_Task instructions_
In the records that come next, find every line with "units". Return those lines.

Dataset entries

--

PBEsol run on Hf2FeCo6 in C2/m, +1% biaxial strain in the (010) plane finished: volume = 12.4 Å³/atom
BEEF-vdW run on CaMgSb in I4/mmm finished: density of states within about 0.2 eV of the Fermi level = 0.232 states/eV per atom
HSEsol+SOC run on CoGe2 in P4_2/mnm, (001) in-plane biaxial strain of +1% finished: computed band gap = 0.00 eV; vs expt.: unstrained CoGe2 (phase not stated): band gap 0 eV (metallic, no gap)
HSE06+D3(BJ) run on Hf2VSe4Te2 in Cm finished: net moment = 0.17 μB/atom
LDA run on Hf2ZrN in Cmmm finished: volume = 16.7 Å³/atom
r²SCAN run on Cr4Zn2CO in P-3m1 (remark: not the ground state; doubtful) finished: elastic constant C33 = 370.0 GPa, elastic constant C44 = 121.4 GPa, Poisson's ratio (Hill average) = 0.242, longitudinal speed of sound in a polycrystal = 7.071 km/s, transverse speed of sound in a polycrystal = 4.126 km/s, elastic Debye temperature = 619.2 K
LDA run on In2Al2PAs3 in Cmm2, (001) in-plane biaxial strain of +1.5% finished: computed smallest direct gap = 0.682 eV
r²SCAN run on Y3Co3Sn in Cmcm finished: volume = 20.3 Å³/atom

Computed values

transition-state theory on optB88-vdW//r2SCAN+rVV10 predicts that the reaction O-H* + MoCl5 → O-MoCl4* + HCl at a full inhibitor layer of tris(dimethylamino)(methyl)silane (bound by SiMe(NMe2)3 + H* → SiC5H15N2* + C2H7N; 1.4 per nm²) on amorphous SiO2 with 4.1 OH per nm² (1.45 nm² cell, gas at 10 Pa) (remark: not checked against measurements; from a constrained structure, not a true saddle; one patch of a glass that a learned potential made; the adsorbed precursor is ionized, so this holds only at about one per cell; the slab has a lower form; with estimated vibrations) has a Arrhenius activation energy of the reaction from the adsorbed state (400 °C) of 0.59 eV and a log10 of the rate constant of the reaction from the adsorbed state in s⁻¹ (400 °C) of 7.8.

We ran r2SCAN on Hf0.5Zr0.5O2 (polar orthorhombic Pca2₁) doped with Ca on 3.12% of the cation sublattice and charge-balanced by vacancies on 1.56% of O sites ((001) film at -3% biaxial strain, one quasi-random Zr16Hf15CaO63 cell, lowest unconstrained path found for polarization reversal in 32 formula units) (remark: not checked against measurements; the path passes a structure below both polar states) and found that its ferroelectric switching barrier is 24.8 meV per formula unit.
When polar orthorhombic (Pca21) ZrO2 with Te on 12.5% of the cation sites (stress-free, one quasi-random Zr28Te4O64 cell, lowest unconstrained path found for polarization reversal in 32 formula units) is calculated with PBEsol (remark: not checked against measurements), the ferroelectric switching barrier is 50.3 meV per formula unit.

TASK run on V_C near the interface of 4H-SiC with SiO₂ on both polar c-plane faces, 3.8 Å deep in 4H-SiC from interface 1, SiO₂ on the (0001) Si face, 4-fold Si-coordinated site (remark: one site in one model; the same calculation in HSE06 missed its lab check) finished: position of the +2/+1 charge transition level relative to the valence-band maximum of 4H-SiC = 1.14 eV, position of the +1/0 charge transition level relative to the valence-band maximum of 4H-SiC = 1.41 eV, position of the 0/-1 charge transition level relative to the valence-band maximum of 4H-SiC = 2.24 eV, position of the -1/-2 charge transition level relative to the valence-band maximum of 4H-SiC = 2.26 eV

Compound	Space group	System	Theory	Remark	Result
MoP (molybdenum phosphide)	#156	neutral Mo vacancy, supercell size: 36 atoms, chemical potential limit: P-rich	LDA	doubtful: it includes the strain energy of another functional's geometry	defect formation energy 1.16 eV
Zn2Hg2Cd3Te7	#160	Sb substitutional on Te (site 3 of 7), dopant: Sb, 14.3%	PBE	doubtful	net spin moment of the cell 0.092 μB; largest spin moment on one atom 0.029 μB
NiCoSi4	#123	neutral Co vacancy, 24-atom host supercell, chemical potentials taken from the elemental phases	PBE	-	defect formation energy 3.09 eV
Ti2N2O	#36	neutral N self-interstitial, 30-atom host supercell, chemical potentials taken from the elemental phases	PBE	-	defect formation energy 2.46 eV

--

_Answer to the exercise_
We ran r2SCAN on Hf0.5Zr0.5O2 (polar orthorhombic Pca2₁) doped with Ca on 3.12% of the cation sublattice and charge-balanced by vacancies on 1.56% of O sites ((001) film at -3% biaxial strain, one quasi-random Zr16Hf15CaO63 cell, lowest unconstrained path found for polarization reversal in 32 formula units) (remark: not checked against measurements; the path passes a structure below both polar states) and found that its ferroelectric switching barrier is 24.8 meV per formula unit.
When polar orthorhombic (Pca21) ZrO2 with Te on 12.5% of the cation sites (stress-free, one quasi-random Zr28Te4O64 cell, lowest unconstrained path found for polarization reversal in 32 formula units) is calculated with PBEsol (remark: not checked against measurements), the ferroelectric switching barrier is 50.3 meV per formula unit.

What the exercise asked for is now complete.